Aim of the task
Copy out each line below in which the string "space" appears.

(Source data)
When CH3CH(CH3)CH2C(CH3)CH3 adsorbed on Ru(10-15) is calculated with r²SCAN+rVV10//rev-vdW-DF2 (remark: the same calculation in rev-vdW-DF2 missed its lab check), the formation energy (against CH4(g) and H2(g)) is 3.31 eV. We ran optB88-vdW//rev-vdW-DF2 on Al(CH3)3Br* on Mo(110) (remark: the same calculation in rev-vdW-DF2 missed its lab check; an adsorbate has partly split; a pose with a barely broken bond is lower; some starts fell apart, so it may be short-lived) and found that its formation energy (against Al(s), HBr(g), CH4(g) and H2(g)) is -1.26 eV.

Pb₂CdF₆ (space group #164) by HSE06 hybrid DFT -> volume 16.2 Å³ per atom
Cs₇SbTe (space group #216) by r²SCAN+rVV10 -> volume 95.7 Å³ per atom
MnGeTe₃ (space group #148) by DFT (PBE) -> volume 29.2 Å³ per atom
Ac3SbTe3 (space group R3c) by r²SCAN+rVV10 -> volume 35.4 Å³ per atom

...

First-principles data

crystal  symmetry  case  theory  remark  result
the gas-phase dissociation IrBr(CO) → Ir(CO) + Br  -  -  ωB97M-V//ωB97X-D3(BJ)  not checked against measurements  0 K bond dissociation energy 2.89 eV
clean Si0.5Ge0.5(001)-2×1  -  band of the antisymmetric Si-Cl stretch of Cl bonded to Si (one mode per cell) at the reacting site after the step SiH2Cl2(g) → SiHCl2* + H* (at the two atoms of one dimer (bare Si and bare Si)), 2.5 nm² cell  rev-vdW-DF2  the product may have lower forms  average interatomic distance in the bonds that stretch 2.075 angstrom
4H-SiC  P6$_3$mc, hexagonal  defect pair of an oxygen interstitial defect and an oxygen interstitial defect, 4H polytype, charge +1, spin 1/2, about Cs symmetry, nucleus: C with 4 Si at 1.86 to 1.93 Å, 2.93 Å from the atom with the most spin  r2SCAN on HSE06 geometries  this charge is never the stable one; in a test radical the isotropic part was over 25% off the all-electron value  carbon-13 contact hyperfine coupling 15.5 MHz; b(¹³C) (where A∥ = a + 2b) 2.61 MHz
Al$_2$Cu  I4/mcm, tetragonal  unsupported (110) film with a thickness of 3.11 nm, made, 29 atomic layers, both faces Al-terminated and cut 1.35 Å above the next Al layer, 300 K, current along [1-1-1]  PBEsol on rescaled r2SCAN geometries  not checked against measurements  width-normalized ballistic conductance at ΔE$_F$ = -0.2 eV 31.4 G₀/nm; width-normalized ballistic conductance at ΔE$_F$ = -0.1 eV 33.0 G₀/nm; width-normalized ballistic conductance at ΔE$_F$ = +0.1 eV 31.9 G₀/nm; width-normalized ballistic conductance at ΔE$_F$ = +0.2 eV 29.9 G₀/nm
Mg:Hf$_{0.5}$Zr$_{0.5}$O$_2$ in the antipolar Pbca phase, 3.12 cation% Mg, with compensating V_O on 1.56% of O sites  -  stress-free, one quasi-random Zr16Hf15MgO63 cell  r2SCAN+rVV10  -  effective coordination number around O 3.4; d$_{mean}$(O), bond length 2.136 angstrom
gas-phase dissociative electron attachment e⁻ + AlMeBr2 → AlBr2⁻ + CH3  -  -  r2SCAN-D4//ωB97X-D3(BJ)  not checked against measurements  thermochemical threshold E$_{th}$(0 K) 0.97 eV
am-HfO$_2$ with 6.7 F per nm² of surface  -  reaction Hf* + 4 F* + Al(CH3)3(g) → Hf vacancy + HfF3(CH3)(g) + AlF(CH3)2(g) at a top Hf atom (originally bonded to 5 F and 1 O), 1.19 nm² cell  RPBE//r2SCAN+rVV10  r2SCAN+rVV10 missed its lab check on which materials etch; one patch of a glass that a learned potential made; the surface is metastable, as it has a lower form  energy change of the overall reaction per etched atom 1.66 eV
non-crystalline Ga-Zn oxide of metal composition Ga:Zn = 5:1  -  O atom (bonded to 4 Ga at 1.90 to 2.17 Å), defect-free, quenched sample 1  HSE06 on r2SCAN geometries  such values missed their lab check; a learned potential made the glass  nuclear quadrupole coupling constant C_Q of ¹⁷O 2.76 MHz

Solved problem
Pb₂CdF₆ (space group #164) by HSE06 hybrid DFT -> volume 16.2 Å³ per atom
Cs₇SbTe (space group #216) by r²SCAN+rVV10 -> volume 95.7 Å³ per atom
MnGeTe₃ (space group #148) by DFT (PBE) -> volume 29.2 Å³ per atom
Ac3SbTe3 (space group R3c) by r²SCAN+rVV10 -> volume 35.4 Å³ per atom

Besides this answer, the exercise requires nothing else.